What you need to do » Please repeat exactly the lines below from the one containing "CsAg5S3, 23 290 -0.39 1042" down to the one containing "[ML-r2SCAN+rVV10] monolayer ZrS₂/CoSi₂", both included, and nothing else.

Record set »
Estimates, from a fitted model

For each compound: ML-estimated volume per atom [Å³]; ML-estimated highest zone-center phonon frequency [cm⁻¹]; ML-estimated formation enthalpy [eV per atom]; ML-estimated melting point [K]
BaF6C6N4Cl2 (P21/c, no. 14), 15.6 1900 -1.04 459
LuHSO5, 10.9 2300 -2.31 1143
AgBi(SbS3)2 (P-1), 24 340 -0.25 871
NaGe2BH2O7, 11.0 2200 -1.93 963
Hf5In4C2, 18.6 520 -0.63 2040
Ba2SnTe2O2, 28 580 -1.99 1313
I7N2Cl2F3, 31 890 -0.17 312
CaPC1.84Mn0.16O9, 15.1 1700 -2.03 823
HoMnAl, 19.8 310 -0.35 1404
Ca17Tm16Pt4Zn8O57, 12.6 690 -3.06 1912
MgH6S3F3, 13.3 2800 -1.17 399
SrOsSi (I41md, no. 109), 23 420 -0.45 1732
Au0.96Pt0.04, 16.9 150 0.03 1318
CaKNdS3, 26 280 -2.21 1785
RbBaB5O9, 12.8 1500 -2.77 1124
ErH2IO2, 14.8 2400 -2.06 1014
Mo0.1PbW0.9O4, 15.0 950 -1.92 1326
CsAg5S3, 23 290 -0.39 1042
Na2As2CuH8, 13.3 2100 -0.07 495
K2H2Hg3I8O, 34 930 -0.68 519
Cu0.99Cd0.01F2, 11.5 560 -1.87 1047
YB4Ni, 9.9 900 -0.62 2095
Cu2I2O, 23 570 -0.43 814
Br2Hf3Ho4Se12, 27 250 -1.77 1652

Output of a DFT surrogate:

[ML-r2SCAN+rVV10] monolayer ZrS₂/CoSi₂ (111): unrelaxed work of separation = 0.63 J/m²
[ML-r2SCAN+rVV10] monolayer Bi2Te3 on Ir(110): unrelaxed work of separation = 3.15 J/m²
[ML-r2SCAN+rVV10] monolayer GaTe/Ta (110): unrelaxed work of separation = 1.58 J/m²
[ML-r2SCAN+rVV10] monolayer MoS₂/Zn (101̄0): unrelaxed work of separation = 0.43 J/m²
[ML-r2SCAN+rVV10] monolayer WSe2 on RuO2(110): unrelaxed work of separation = 0.42 J/m²
[ML-r2SCAN+rVV10] monolayer MoSi₂N₄/Mo (110): unrelaxed work of separation = 0.87 J/m²
[ML-r2SCAN+rVV10] monolayer BiOI/Pd (100): unrelaxed work of separation = 1.08 J/m²
[ML-r2SCAN+rVV10] monolayer BiOI/Cr (110): unrelaxed work of separation = 0.99 J/m²
[ML-r2SCAN+rVV10] monolayer PdS₂/Sb (011̄2): unrelaxed work of separation = 0.36 J/m²
[ML-r2SCAN+rVV10] monolayer BiOBr/graphite: unrelaxed work of separation = 0.26 J/m²
[ML-r2SCAN+rVV10] monolayer h-BN/Pt (110): unrelaxed work of separation = 0.71 J/m²
[ML-r2SCAN+rVV10] monolayer TiS3 on IrO2(110): unrelaxed work of separation = 1.40 J/m²
[ML-r2SCAN+rVV10] monolayer ZrNCl/TaSe₂: unrelaxed work of separation = 0.23 J/m²
[ML-r2SCAN+rVV10] monolayer α-In₂Se₃ (tetrahedral In down)/CoSi₂ (110): unrelaxed work of separation = 0.82 J/m²
[ML-r2SCAN+rVV10] monolayer BiOCl on Ir(110): unrelaxed work of separation = 0.78 J/m²
[ML-r2SCAN+rVV10] monolayer ZrNCl/Pt (111): unrelaxed work of separation = 0.40 J/m²
[ML-r2SCAN+rVV10] monolayer α-In2Se3 (tetrahedral In down) on Au(100): unrelaxed work of separation = 0.57 J/m²
[ML-r2SCAN+rVV10] monolayer PtSe2 on IrTe2: unrelaxed work of separation = 0.38 J/m²
[ML-r2SCAN+rVV10] monolayer Sb₂Te₃/Ca₂N: unrelaxed work of separation = 2.02 J/m²
[ML-r2SCAN+rVV10] monolayer arsenene on NbN(100): unrelaxed work of separation = 1.36 J/m²
[ML-r2SCAN+rVV10] monolayer TiS3 on Rh(100): unrelaxed work of separation = 3.23 J/m²
[ML-r2SCAN+rVV10] monolayer GaSe/Re (101̄0): unrelaxed work of separation = 2.01 J/m²
[ML-r2SCAN+rVV10] monolayer WSi₂N₄/Co (0001): unrelaxed work of separation = 0.47 J/m²
[ML-r2SCAN+rVV10] monolayer SnS₂/ZrSiS: unrelaxed work of separation = 0.24 J/m²
[ML-r2SCAN+rVV10] monolayer α-In₂Se₃ (tetrahedral In down)/Mg (101̄0): unrelaxed work of separation = 1.10 J/m²
[ML-r2SCAN+rVV10] monolayer GaTe/ZrC (100): unrelaxed work of separation = 0.44 J/m²
[ML-r2SCAN+rVV10] monolayer MoSi₂N₄/NbN (100): unrelaxed work of separation = 0.66 J/m²
[ML-r2SCAN+rVV10] monolayer PtSe₂/CoSi₂ (110): unrelaxed work of separation = 1.03 J/m²
[ML-r2SCAN+rVV10] monolayer InSe/IrTe₂: unrelaxed work of separation = 0.28 J/m²
[ML-r2SCAN+rVV10] monolayer MoSSe (S side down)/Hf (0001): unrelaxed work of separation = 3.27 J/m²
[ML-r2SCAN+rVV10] monolayer α-In2Se3 (octahedral In down) on Co(10-10): unrelaxed work of separation = 3.11 J/m²
[ML-r2SCAN+rVV10] monolayer MoSi2N4 on V(110): unrelaxed work of separation = 1.10 J/m²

Surrogate-model predictions for real and hypothetical materials

With ML-r2SCAN, quasi-harmonic to first order, we obtain for BaPt<sub>3</sub>Zn<sub>2</sub>P<sub>2</sub> [P-3m1] a mean linear thermal expansion at 300 K by r2SCAN of 14 10⁻⁶/K.

Calculations on a (130)-oriented surface of PrGeBi [Cmcm] with ML-r2SCAN meta-GGA yield a surface energy of 0.7 J/m2.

Values estimated by a neural network

ML-r²SCAN with HSE06 band edges predicts that nitrogen replacing oxygen (N_O) in ZnTiO3 (R-3) (remark: further charges may be stable) has a transition level ε(0/−) measured from the VBM of 1.78 eV. ML-r²SCAN+rVV10 gives Cs4Cd2SnGeTe8 (Cc) a K0 of 16.5 GPa. ML-r²SCAN+rVV10 gives the (101) surface of Pt2SbAl3 (P21) a WF of 4.64 eV. an ML model of a dielectric-dependent hybrid + SOC gives CaSnO3/LaAl0.25Sc0.75O3 on SrTiO3(001) (remark: this method failed a lab check) a conduction band step from CaSnO3 to LaAl0.25Sc0.75O3 of 2.02 eV.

| crystal | method | remark | Schottky barrier Φn [eV] |
|---|---|---|---|
| hexagonal Hf2S(10-10) on cubic BaO(100) | ML-r²SCAN+rVV10 with HSE06 band edges | this method failed a lab check | 0.48 |
| orthorhombic TiGe2(001) on orthorhombic Sr3GeO(010) | ML-r²SCAN+rVV10 with HSE06 band edges | this method failed a lab check | 0.84 |
| Pm-3m AuZn(100) on P63/m Si3N4(10-10) | ML-r²SCAN+rVV10 with HSE06 band edges | this method failed a lab check | 3.84 |
| hexagonal MnBi(10-10) on tetragonal CuGaTe2(110) | ML-r²SCAN+rVV10 with HSE06 band edges | this method failed a lab check | 0.72 |
| hexagonal Ti(10-11) on NaCl-type LiH(100) | ML-r²SCAN+rVV10 with HSE06 band edges | this method failed a lab check | 0.71 |
| Pbam Ti9Se2(010) on P-4m2 Si3Ge(110) [diamond structure (100)] | ML-r²SCAN+rVV10 with HSE06 band edges | this method failed a lab check | 0.41 |
| P6/mmm YB2(10-11) on R-3m B(01-12) | ML-r²SCAN+rVV10 with HSE06 band edges | this method failed a lab check | 1.39 |
| tetragonal CuAu(101) on orthorhombic Sr2Sn(100) | ML-r²SCAN+rVV10 with HSE06 band edges | this method failed a lab check | 0.29 |
| P21/c Pt5Se4(001) on P-3m1 SrZn2As2(10-11), fit 3 | ML-r²SCAN+rVV10 with HSE06 band edges | this method failed a lab check | 1.11 |
| bcc V(100) on cubic AlSb(110) | ML-r²SCAN+rVV10 with HSE06 band edges | this method failed a lab check | 0.91 |
| hexagonal Sr(10-11) on cubic SrN2O6(100) | ML-r²SCAN+rVV10 with HSE06 band edges | this method failed a lab check | 0.57 |
| P-6m2 WN(10-10) on Pnma RhO2H(100) | ML-r²SCAN+rVV10 with HSE06 band edges | this method failed a lab check | 1.36 |
| B2 HoRh(100) on hexagonal CdSe(10-10) | ML-r²SCAN+rVV10 with HSE06 band edges | this method failed a lab check; 4f levels left out | -0.08 |
| cubic VH2(111) on rhombohedral CaCO3(0001) | ML-r²SCAN+rVV10 with HSE06 band edges | this method failed a lab check | 3.71 |
| cubic LaPd3(110) on hexagonal SrIn2P2(0001) | ML-r²SCAN+rVV10 with HSE06 band edges | this method failed a lab check | 0.97 |
| trigonal Ti2O(0001) on rhombohedral Al2O3(0001) | ML-r²SCAN+rVV10 with HSE06 band edges | this method failed a lab check | 3.29 |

Completed exercise »
CsAg5S3, 23 290 -0.39 1042
Na2As2CuH8, 13.3 2100 -0.07 495
K2H2Hg3I8O, 34 930 -0.68 519
Cu0.99Cd0.01F2, 11.5 560 -1.87 1047
YB4Ni, 9.9 900 -0.62 2095
Cu2I2O, 23 570 -0.43 814
Br2Hf3Ho4Se12, 27 250 -1.77 1652

Output of a DFT surrogate:

[ML-r2SCAN+rVV10] monolayer ZrS₂/CoSi₂ (111): unrelaxed work of separation = 0.63 J/m²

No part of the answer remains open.